_Required work_: Begin at the top of the following data. Copy each line exactly until you have copied the line containing "When the IrMg–a-HfO2".

### Input data ###

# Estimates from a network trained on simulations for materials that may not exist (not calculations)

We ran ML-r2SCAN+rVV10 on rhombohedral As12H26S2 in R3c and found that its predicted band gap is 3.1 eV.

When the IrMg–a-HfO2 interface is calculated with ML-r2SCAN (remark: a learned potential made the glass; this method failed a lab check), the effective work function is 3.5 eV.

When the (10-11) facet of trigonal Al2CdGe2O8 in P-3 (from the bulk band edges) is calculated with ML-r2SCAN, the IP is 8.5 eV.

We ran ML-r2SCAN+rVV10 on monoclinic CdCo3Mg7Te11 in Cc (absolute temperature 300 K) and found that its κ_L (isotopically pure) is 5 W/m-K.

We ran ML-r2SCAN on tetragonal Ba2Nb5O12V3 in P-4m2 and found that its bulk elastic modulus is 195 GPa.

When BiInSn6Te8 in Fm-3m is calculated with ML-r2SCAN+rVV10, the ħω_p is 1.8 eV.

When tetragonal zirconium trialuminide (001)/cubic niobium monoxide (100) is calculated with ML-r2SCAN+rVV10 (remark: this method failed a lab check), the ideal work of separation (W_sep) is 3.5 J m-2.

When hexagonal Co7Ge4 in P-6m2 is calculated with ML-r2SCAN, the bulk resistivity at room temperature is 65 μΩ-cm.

###

_Result below_:
# Estimates from a network trained on simulations for materials that may not exist (not calculations)

We ran ML-r2SCAN+rVV10 on rhombohedral As12H26S2 in R3c and found that its predicted band gap is 3.1 eV.

When the IrMg–a-HfO2 interface is calculated with ML-r2SCAN (remark: a learned potential made the glass; this method failed a lab check), the effective work function is 3.5 eV.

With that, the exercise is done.